* [INSTRUCTIONS FOR THE TASK]: Print the records below exactly; all of them are needed.

-*-

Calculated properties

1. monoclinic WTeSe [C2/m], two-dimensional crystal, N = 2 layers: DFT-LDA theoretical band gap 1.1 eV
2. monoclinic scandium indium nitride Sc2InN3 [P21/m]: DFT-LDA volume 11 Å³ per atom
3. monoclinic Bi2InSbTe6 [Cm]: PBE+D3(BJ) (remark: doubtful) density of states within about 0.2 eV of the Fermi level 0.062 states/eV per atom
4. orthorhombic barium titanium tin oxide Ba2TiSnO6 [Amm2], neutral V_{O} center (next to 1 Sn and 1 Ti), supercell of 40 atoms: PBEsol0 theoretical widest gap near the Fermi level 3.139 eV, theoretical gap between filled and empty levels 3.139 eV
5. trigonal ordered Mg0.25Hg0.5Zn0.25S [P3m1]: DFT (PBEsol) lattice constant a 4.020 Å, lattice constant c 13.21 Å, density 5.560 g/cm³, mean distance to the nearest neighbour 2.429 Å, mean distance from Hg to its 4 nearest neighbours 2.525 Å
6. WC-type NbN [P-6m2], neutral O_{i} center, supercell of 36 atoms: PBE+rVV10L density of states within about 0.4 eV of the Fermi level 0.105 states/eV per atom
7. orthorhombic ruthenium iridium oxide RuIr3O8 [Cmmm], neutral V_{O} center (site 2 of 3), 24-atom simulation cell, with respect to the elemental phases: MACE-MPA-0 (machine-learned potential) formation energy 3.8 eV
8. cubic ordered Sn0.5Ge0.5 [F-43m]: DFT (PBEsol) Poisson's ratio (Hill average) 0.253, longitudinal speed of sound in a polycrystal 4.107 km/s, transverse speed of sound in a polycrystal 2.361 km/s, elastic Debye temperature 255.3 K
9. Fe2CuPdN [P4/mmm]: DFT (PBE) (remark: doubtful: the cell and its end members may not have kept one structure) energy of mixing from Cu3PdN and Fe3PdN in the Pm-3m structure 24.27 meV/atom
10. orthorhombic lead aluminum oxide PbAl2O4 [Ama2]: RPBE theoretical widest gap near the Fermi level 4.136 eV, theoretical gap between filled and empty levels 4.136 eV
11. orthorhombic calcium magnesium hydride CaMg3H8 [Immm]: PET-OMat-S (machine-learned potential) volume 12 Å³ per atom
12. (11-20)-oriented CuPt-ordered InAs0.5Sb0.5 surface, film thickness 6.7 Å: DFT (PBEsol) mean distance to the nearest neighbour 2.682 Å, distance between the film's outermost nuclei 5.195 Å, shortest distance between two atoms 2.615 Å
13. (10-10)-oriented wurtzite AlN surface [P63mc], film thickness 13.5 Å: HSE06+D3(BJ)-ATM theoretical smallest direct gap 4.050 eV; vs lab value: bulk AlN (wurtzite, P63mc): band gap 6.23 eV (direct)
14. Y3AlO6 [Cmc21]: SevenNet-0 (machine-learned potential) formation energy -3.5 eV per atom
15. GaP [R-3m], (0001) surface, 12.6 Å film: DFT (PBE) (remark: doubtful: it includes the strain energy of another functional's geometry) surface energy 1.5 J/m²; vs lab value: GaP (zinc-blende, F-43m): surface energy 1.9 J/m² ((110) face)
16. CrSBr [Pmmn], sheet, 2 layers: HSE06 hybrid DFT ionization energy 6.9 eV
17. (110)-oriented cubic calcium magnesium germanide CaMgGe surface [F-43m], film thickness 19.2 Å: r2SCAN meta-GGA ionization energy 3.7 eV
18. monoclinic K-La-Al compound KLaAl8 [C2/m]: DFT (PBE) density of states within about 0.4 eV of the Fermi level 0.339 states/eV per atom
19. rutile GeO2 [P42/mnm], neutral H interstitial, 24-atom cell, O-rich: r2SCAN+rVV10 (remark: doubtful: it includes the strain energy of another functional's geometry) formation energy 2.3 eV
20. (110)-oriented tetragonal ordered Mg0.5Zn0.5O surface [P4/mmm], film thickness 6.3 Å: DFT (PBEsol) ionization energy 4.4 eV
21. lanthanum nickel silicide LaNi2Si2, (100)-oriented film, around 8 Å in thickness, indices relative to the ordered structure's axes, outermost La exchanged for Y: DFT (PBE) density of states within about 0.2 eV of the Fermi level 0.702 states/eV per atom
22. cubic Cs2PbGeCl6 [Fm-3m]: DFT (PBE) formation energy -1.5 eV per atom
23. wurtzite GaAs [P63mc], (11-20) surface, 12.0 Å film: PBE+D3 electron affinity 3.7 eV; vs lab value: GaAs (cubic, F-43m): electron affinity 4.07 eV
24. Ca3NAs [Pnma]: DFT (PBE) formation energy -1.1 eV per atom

-*-

* [ANSWER BELOW]:
Calculated properties

1. monoclinic WTeSe [C2/m], two-dimensional crystal, N = 2 layers: DFT-LDA theoretical band gap 1.1 eV
2. monoclinic scandium indium nitride Sc2InN3 [P21/m]: DFT-LDA volume 11 Å³ per atom
3. monoclinic Bi2InSbTe6 [Cm]: PBE+D3(BJ) (remark: doubtful) density of states within about 0.2 eV of the Fermi level 0.062 states/eV per atom
4. orthorhombic barium titanium tin oxide Ba2TiSnO6 [Amm2], neutral V_{O} center (next to 1 Sn and 1 Ti), supercell of 40 atoms: PBEsol0 theoretical widest gap near the Fermi level 3.139 eV, theoretical gap between filled and empty levels 3.139 eV
5. trigonal ordered Mg0.25Hg0.5Zn0.25S [P3m1]: DFT (PBEsol) lattice constant a 4.020 Å, lattice constant c 13.21 Å, density 5.560 g/cm³, mean distance to the nearest neighbour 2.429 Å, mean distance from Hg to its 4 nearest neighbours 2.525 Å
6. WC-type NbN [P-6m2], neutral O_{i} center, supercell of 36 atoms: PBE+rVV10L density of states within about 0.4 eV of the Fermi level 0.105 states/eV per atom
7. orthorhombic ruthenium iridium oxide RuIr3O8 [Cmmm], neutral V_{O} center (site 2 of 3), 24-atom simulation cell, with respect to the elemental phases: MACE-MPA-0 (machine-learned potential) formation energy 3.8 eV
8. cubic ordered Sn0.5Ge0.5 [F-43m]: DFT (PBEsol) Poisson's ratio (Hill average) 0.253, longitudinal speed of sound in a polycrystal 4.107 km/s, transverse speed of sound in a polycrystal 2.361 km/s, elastic Debye temperature 255.3 K
9. Fe2CuPdN [P4/mmm]: DFT (PBE) (remark: doubtful: the cell and its end members may not have kept one structure) energy of mixing from Cu3PdN and Fe3PdN in the Pm-3m structure 24.27 meV/atom
10. orthorhombic lead aluminum oxide PbAl2O4 [Ama2]: RPBE theoretical widest gap near the Fermi level 4.136 eV, theoretical gap between filled and empty levels 4.136 eV
11. orthorhombic calcium magnesium hydride CaMg3H8 [Immm]: PET-OMat-S (machine-learned potential) volume 12 Å³ per atom
12. (11-20)-oriented CuPt-ordered InAs0.5Sb0.5 surface, film thickness 6.7 Å: DFT (PBEsol) mean distance to the nearest neighbour 2.682 Å, distance between the film's outermost nuclei 5.195 Å, shortest distance between two atoms 2.615 Å
13. (10-10)-oriented wurtzite AlN surface [P63mc], film thickness 13.5 Å: HSE06+D3(BJ)-ATM theoretical smallest direct gap 4.050 eV; vs lab value: bulk AlN (wurtzite, P63mc): band gap 6.23 eV (direct)
14. Y3AlO6 [Cmc21]: SevenNet-0 (machine-learned potential) formation energy -3.5 eV per atom
15. GaP [R-3m], (0001) surface, 12.6 Å film: DFT (PBE) (remark: doubtful: it includes the strain energy of another functional's geometry) surface energy 1.5 J/m²; vs lab value: GaP (zinc-blende, F-43m): surface energy 1.9 J/m² ((110) face)
16. CrSBr [Pmmn], sheet, 2 layers: HSE06 hybrid DFT ionization energy 6.9 eV
17. (110)-oriented cubic calcium magnesium germanide CaMgGe surface [F-43m], film thickness 19.2 Å: r2SCAN meta-GGA ionization energy 3.7 eV
18. monoclinic K-La-Al compound KLaAl8 [C2/m]: DFT (PBE) density of states within about 0.4 eV of the Fermi level 0.339 states/eV per atom
19. rutile GeO2 [P42/mnm], neutral H interstitial, 24-atom cell, O-rich: r2SCAN+rVV10 (remark: doubtful: it includes the strain energy of another functional's geometry) formation energy 2.3 eV
20. (110)-oriented tetragonal ordered Mg0.5Zn0.5O surface [P4/mmm], film thickness 6.3 Å: DFT (PBEsol) ionization energy 4.4 eV
21. lanthanum nickel silicide LaNi2Si2, (100)-oriented film, around 8 Å in thickness, indices relative to the ordered structure's axes, outermost La exchanged for Y: DFT (PBE) density of states within about 0.2 eV of the Fermi level 0.702 states/eV per atom
22. cubic Cs2PbGeCl6 [Fm-3m]: DFT (PBE) formation energy -1.5 eV per atom
23. wurtzite GaAs [P63mc], (11-20) surface, 12.0 Å film: PBE+D3 electron affinity 3.7 eV; vs lab value: GaAs (cubic, F-43m): electron affinity 4.07 eV
24. Ca3NAs [Pnma]: DFT (PBE) formation energy -1.1 eV per atom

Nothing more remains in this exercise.